• **EXERCISE DESCRIPTION**
Keep every line in which "holding" occurs and drop the rest of the data.

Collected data
--

First-principles data

[DD-r2SCAN] ferroelectric orthorhombic hafnium oxide, substitutional W impurity at the Hf site, global-minimum configuration found for each charge state (remark: not checked against measurements): lowest principal value of the elastic dipole (positive if it expands the crystal) (charge +2, Fermi level at the valence band top) = -11.7 eV, middle principal value of the elastic dipole (positive if it expands the crystal) (charge +2, Fermi level at the valence band top) = -8.2 eV, highest principal value of the elastic dipole (positive if it expands the crystal) (charge +2, Fermi level at the valence band top) = -0.4 eV
[HSE06 ΔSCF on r2SCAN+rVV10 geometries] gaseous (tert-butyl)tris(dimethylamido)tin (Sn(tBu)(NMe2)3), C atom (bonded to 3 H and C; one of 3 alike), single molecule in vacuum: core-level C 1s binding energy (from the vacuum level, calibrated to one measured line) = 290.34 eV, core-level C 1s binding-energy shift (relative to C bonded to 4 H in gaseous CH4) = -0.50 eV
[DFT-LDA] polar orthorhombic HfO2 (space group 29) with cation-site Pb at 6.25% and compensating O vacancies on 3.12% of the O sublattice, at zero stress, single quasirandom Hf30Pb2O62 supercell without domain walls, tensor axes: 1 long axis, 3 along P (P = 0 in fluorite) (remark: not checked against measurements): piezoelectric constant e33 = -1.39 C/m², piezoelectric constant e31 = -1.34 C/m², piezoelectric constant e32 = -1.56 C/m², piezoelectric constant e15 = -0.16 C/m², piezoelectric constant e24 = 0.61 C/m²
[B3LYP-D4/C-PCM] HF-induced Ge–Cl bond rupture in Ge(OH)3-Cl in aqueous media, associative pathway, 3 additional explicit waters, etchant concentration 1 mol/L (remark: this method missed its lab check): Gibbs energy rise at 25 °C (between the two points that set ωB97M-V's barrier) = 32.3 kJ/mol
[r2SCAN+rVV10] Al0.67Sc0.33N in the NaCl (B1) structure containing 2.08% yttrium on the metal sites, zero pressure, one Al31Sc16YN48 SQS (remark: this method missed its lab check): energy relative to the wurtzite phase = 112.5 meV per formula unit
[PBEsol ΔSCF on r2SCAN+rVV10 geometries] Ir(111) slab with a p(2×2) array of O adatoms in threefold fcc positions (¼ monolayer), W atom (bonded to 6 F, and to O of the surface) of intact adsorbed WF6, θ = 0.98 nm⁻² (remark: its lab check passed, but had no case like this; partly dissociated, with a bond stretched by over 18%; its calibration, in a metal, may not carry over; a bond of the surface opens; less sure for a transition metal in a compound): core-level W 4f7/2 binding energy (from the Fermi level, calibrated to one measured line) = 34.44 eV
[r²SCAN] a-InGaZnO4 at a low density of 5.24 g/cm³, In atom (bonded to 4 O and 1 H; to 5 O without the defect; 1.81 Å from the defect) at an O vacancy holding one H (charge -1; as H on metal; the missing O was bonded to 1 In and 2 Zn; nearest metals Zn at 1.9 Å, In at 2.4 Å, Zn at 2.8 Å, Ga at 3.2 Å and Ga at 3.4 Å) (remark: not checked against measurements; a learned potential made the glass; metals trap two of the electrons, and in HSE06 such forms are almost never as stable as charge +1; without the cell's charged background, about 0.2 eV higher per unit of positive charge; with the core hole its sign may differ): initial-state In 1s binding-energy shift (relative to its element's mean in the defect-free film) = 0.54 eV, initial-state In 1s binding-energy shift (relative to the same atom without the defect) = 0.41 eV
[r2SCAN+rVV10] Sc-substituted AlN in the layered hexagonal phase, kept flat, with Sc at 4.17% cation-site occupancy, zero pressure, one Al46Sc2N48 SQS (remark: not checked against measurements): energy relative to the wurtzite phase = 196.0 meV per formula unit
[PBE0-D3(BJ)//ωB97X-D3(BJ)] dissociative electron attachment to gas-phase TeH(SiH3) yielding H⁻ and Te(SiH3) (remark: not checked against measurements): thermochemical threshold energy at 0 K = 2.07 eV
[r²SCAN] amorphous In2O3, O atom (bonded to 4 In; 3.01 Å from the defect) at an O vacancy holding two H (charge +2; as one H on metal and a hydroxyl; the missing O was bonded to 4 In; nearest metals In at 2.0 Å, In at 2.1 Å, In at 2.7 Å, In at 2.8 Å and In at 3.8 Å) (remark: such values missed their lab check; a learned potential made the glass): quadrupole coupling C_Q of ¹⁷O = 1.97 MHz, field-gradient asymmetry η = 0.58
[r²SCAN] carbon in Fd-3m, C knock-on, one simulation of a primary knock-on atom with 4 bonds to carbon, 0 K cell of 184 atoms, launched with 61.6 eV roughly 3° off [110] and 37° from head-on toward a bonded neighbor, launch line passing 0.1 Å from the carbon atom 2.5 Å ahead (remark: not checked against measurements; run without spin, though a magnetic state lies lower): energy stored in the relaxed damage = 25.61 eV
[r2SCAN+rVV10] 1,3-butadiene adsorbed on α-cristobalite SiO2(101) with 4.9 single silanols per nm², intact molecule, surface coverage 0.61 nm^-2: shortest nonbonded distance from adsorbate C to surface H = 2.23 Å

--

• **EXERCISE OUTPUT**
[r²SCAN] a-InGaZnO4 at a low density of 5.24 g/cm³, In atom (bonded to 4 O and 1 H; to 5 O without the defect; 1.81 Å from the defect) at an O vacancy holding one H (charge -1; as H on metal; the missing O was bonded to 1 In and 2 Zn; nearest metals Zn at 1.9 Å, In at 2.4 Å, Zn at 2.8 Å, Ga at 3.2 Å and Ga at 3.4 Å) (remark: not checked against measurements; a learned potential made the glass; metals trap two of the electrons, and in HSE06 such forms are almost never as stable as charge +1; without the cell's charged background, about 0.2 eV higher per unit of positive charge; with the core hole its sign may differ): initial-state In 1s binding-energy shift (relative to its element's mean in the defect-free film) = 0.54 eV, initial-state In 1s binding-energy shift (relative to the same atom without the defect) = 0.41 eV
[r²SCAN] amorphous In2O3, O atom (bonded to 4 In; 3.01 Å from the defect) at an O vacancy holding two H (charge +2; as one H on metal and a hydroxyl; the missing O was bonded to 4 In; nearest metals In at 2.0 Å, In at 2.1 Å, In at 2.7 Å, In at 2.8 Å and In at 3.8 Å) (remark: such values missed their lab check; a learned potential made the glass): quadrupole coupling C_Q of ¹⁷O = 1.97 MHz, field-gradient asymmetry η = 0.58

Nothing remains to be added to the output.